*What this task involves*
Nothing but the lines from the one with "interstitial Os, ion" through the last line of the data should be restated, each word for word.

*Source data*
Approximate values from a learned model for known or invented materials (not calculations)

Formula	Space group	Case	Functional	Activation energy for migration [eV]
hexagonal CaNi$_3$	P6$_3$/mmc	diffusion of interstitial Ni, path: the easiest	ML-r²SCAN on a learned potential's paths	0.55
orthorhombic ZnGaSnSb$_3$	C222$_1$	Ga vacancy migration, ion charge: 3, path: the easiest	ML-r²SCAN on a learned potential's paths	1.63
MgWC2	P63/mmc	Mg migration by the vacancy mechanism, charge: 2, path: the easiest	ML-HSE06 on a learned potential's paths	1.04
tetragonal Gd$_2$HgS$_4$	I$\bar{4}$2d	Hg vacancy migration, ion charge: 2, path: the easiest	ML-HSE06 on a learned potential's paths	0.92
HgAl4As4S	R3m	Hg migration by the vacancy mechanism, charge: 3, path: the easiest	ML-r²SCAN+rVV10 on a learned potential's paths	0.81
tetragonal Pb$_2$ZrTiO$_6$ (PZT 50/50)	I4mm	diffusion of interstitial Pb, ion charge: 2, path: the easiest	ML-HSE06 on a learned potential's paths	0.02
cubic Li$_{16}$Si$_{17}$Sr$_{34}$	F$\bar{4}$3m	Li vacancy migration, path: the easiest	ML-r²SCAN on a learned potential's paths	0.88
cubic BaPt$_4$Ga$_{12}$	Im$\bar{3}$	Ba vacancy migration, path: the easiest	ML-r²SCAN on a learned potential's paths	3.68
triclinic Ag$_3$Bi$_3$Se$_4$S$_2$	P1	diffusion of interstitial Bi, ion charge: 2, path: the easiest	ML-r²SCAN on a learned potential's paths	0.58
rhombohedral ordered In$_{1.5}$Al$_{0.5}$O$_3$	R$\bar{3}$	O vacancy migration, ion charge: -2, path: the easiest	ML-r²SCAN on a learned potential's paths	1.00
tetragonal LaVO$_4$ (lanthanum vanadate)	I4$_1$/amd	diffusion of interstitial La, ion charge: 3, path: the easiest	ML-HSE06 on a learned potential's paths	0.28
hexagonal LaTe (lanthanum monotelluride)	P6$_3$/mmc	diffusion of interstitial La, path: the easiest	ML-r²SCAN+rVV10 on a learned potential's paths	0.76
monoclinic InRuSe$_4$	P2$_1$/c	In vacancy migration, ion charge: 3, path: the easiest	ML-HSE06 on a learned potential's paths	1.59
cubic Zr$_6$CuZn	Pm$\bar{3}$	Cu vacancy migration, path: the easiest	ML-r²SCAN on a learned potential's paths	1.40
orthorhombic Ru$_7$IrSe$_{16}$	Immm	Se vacancy migration, path: the easiest	ML-r²SCAN on a learned potential's paths	1.67
MgPdTeO6	P-31c	Mg migration by the interstitial mechanism, charge: 2, path: the easiest	ML-r²SCAN on a learned potential's paths	1.84
Nb2Ru5GaB2	P4/mbm	Ru migration by the interstitial mechanism, path: the easiest	ML-r²SCAN on a learned potential's paths	0.42
monoclinic RbC$_4$N$_5$	P2$_1$/c	diffusion of interstitial N, path: the easiest	ML-r²SCAN on a learned potential's paths	0.59
SrNbO4	C2/m	Sr migration by the vacancy mechanism, charge: 2, path: the easiest	ML-HSE06 on a learned potential's paths	1.20
hexagonal TiSn$_2$	P6/mmm	diffusion of interstitial Sn, path: the easiest	ML-r²SCAN on a learned potential's paths	0.16
triclinic U$_2$MoWO$_{12}$	P$\bar{1}$	diffusion of interstitial U, ion charge: 3, path: the easiest	ML-r²SCAN+U on a learned potential's paths	1.82
Ti$_2$SC MAX phase	-	Ti vacancy migration, path: the easiest	ML-r²SCAN on a learned potential's paths	3.36
Ba2Cu3Se5	Cmmm	Se migration by the vacancy mechanism, charge: -2, path: the easiest	ML-r²SCAN on a learned potential's paths	0.65
rhombohedral SnAs$_2$Te$_4$	R$\bar{3}$m	Sn vacancy migration, ion charge: 2, path: the easiest	ML-HSE06 on a learned potential's paths	1.58
triclinic RaSi$_7$P$_{10}$	P1	Ra vacancy migration, ion charge: 3, path: the easiest	ML-r²SCAN on a learned potential's paths	1.82
triclinic V$_6$Si$_2$O$_{13}$	P$\bar{1}$	O vacancy migration, ion charge: -2, path: the easiest	ML-HSE06 on a learned potential's paths	0.89
trigonal KSr$_2$Ti$_2$OsO$_9$	P$\bar{3}$m1	diffusion of interstitial Os, ion charge: 1, path: the easiest	ML-r²SCAN on a learned potential's paths	1.39
BeAl2O4	Fd-3m	O migration by the vacancy mechanism, charge: -2, path: the easiest	ML-HSE06 on a learned potential's paths	1.58
CeRh2	Fd-3m	Rh migration by the vacancy mechanism, path: the easiest	ML-r²SCAN on a learned potential's paths	1.05
tetragonal HfTiPdAu	P4mm	Au vacancy migration, path: the easiest	ML-r²SCAN on a learned potential's paths	1.16
triclinic Na$_2$YBiS$_4$	P1	diffusion of interstitial S, path: the easiest	ML-r²SCAN on a learned potential's paths	0.56
wurtz-stannite Ag$_2$CdSiS$_4$	-	Ag vacancy migration, ion charge: 1, path: the easiest	ML-HSE06 on a learned potential's paths	0.50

*Response to this exercise*
trigonal KSr$_2$Ti$_2$OsO$_9$	P$\bar{3}$m1	diffusion of interstitial Os, ion charge: 1, path: the easiest	ML-r²SCAN on a learned potential's paths	1.39
BeAl2O4	Fd-3m	O migration by the vacancy mechanism, charge: -2, path: the easiest	ML-HSE06 on a learned potential's paths	1.58
CeRh2	Fd-3m	Rh migration by the vacancy mechanism, path: the easiest	ML-r²SCAN on a learned potential's paths	1.05
tetragonal HfTiPdAu	P4mm	Au vacancy migration, path: the easiest	ML-r²SCAN on a learned potential's paths	1.16
triclinic Na$_2$YBiS$_4$	P1	diffusion of interstitial S, path: the easiest	ML-r²SCAN on a learned potential's paths	0.56
wurtz-stannite Ag$_2$CdSiS$_4$	-	Ag vacancy migration, ion charge: 1, path: the easiest	ML-HSE06 on a learned potential's paths	0.50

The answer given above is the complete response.